EXERCISE GOAL:
Report back every line in the data that includes the string "model".

Dataset items:
==============================

ML-r2SCAN with HSE06 band edges gives the V(As) defect in Zn₂GeSiAs₄ (I4̄, tetragonal) (remark: further charges may be stable) a transition level above valence band (0/-1) of 0.6 eV.

an ML model of the study of a defect (r2SCAN, against HSE06's band edges) predicts that the Cl(O) defect in Sr₃HfSn₁₂O₁₆ (P1, triclinic) (remark: further charges may be stable) has a defect's formation energy in mid-gap, under the growth that favours it of 1.4 eV.

ML-r2SCAN gives Th₂CuGa₃(010) surface (Cm, monoclinic) a surface energy of 1.4 J/m2.

ML-r2SCAN predicts that Sr₂MnO₃(010) surface (C2/c, monoclinic) has a surface energy of 0.8 J/m2.

ML-r2SCAN gives Zn₃MoN₄ (Pbca, orthorhombic) an estimated band gap of 2.3 eV.

ML-HSE06 predicts that amorphous 37.8La₂O₃·42.5SiO₂·19.7Y₂O₃ (remark: a learned potential made the glass) has an estimated gap with tail states of 5.3 eV.

ML-r2SCAN+rVV10 gives amorphous In₁₄Ge₇Sb₂₂Se₅₇ (remark: a learned potential made the glass) a density of 5.3 g/cm³.

ML-HSE06 gives MnScTaO (P4/nmm) an estimated band gap of 0.0 eV.

ML-PBEsol predicts that La₄AsPS₂ (P2₁2₁2₁, orthorhombic) has a phonon-limited resistivity at 300 K of 27 μΩ cm.

ML-r2SCAN+rVV10 predicts that a film of orthorhombic PtSi(101) on orthorhombic P(010) (remark: this method failed a lab check) has a work of separation of 1.0 J/m².

ML-r2SCAN+rVV10 with HSE06 band edges gives a cubic YB₁₂(100)/rhombohedral NaErS₂(101̄4) stack (remark: this method failed a lab check; 4f levels left out) an electron barrier of 0.9 eV.

ML-r2SCAN predicts that the interchange of one Ni atom and one Ge atom in Sc₂Ni₆Ge (C2/m, monoclinic) (charge: 0) has an energy to exchange two nearby atoms of 0.7 eV.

# A fitted model's guesses for materials that may not exist

ML-r²SCAN with HSE06's shift run on glassy Ge0.7Pb0.3O1.7 (remark: a learned potential made the glass; this method failed a lab check) finished: estimated Tauc gap = 4.05 eV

==============================

TASK RESULT:
an ML model of the study of a defect (r2SCAN, against HSE06's band edges) predicts that the Cl(O) defect in Sr₃HfSn₁₂O₁₆ (P1, triclinic) (remark: further charges may be stable) has a defect's formation energy in mid-gap, under the growth that favours it of 1.4 eV.
# A fitted model's guesses for materials that may not exist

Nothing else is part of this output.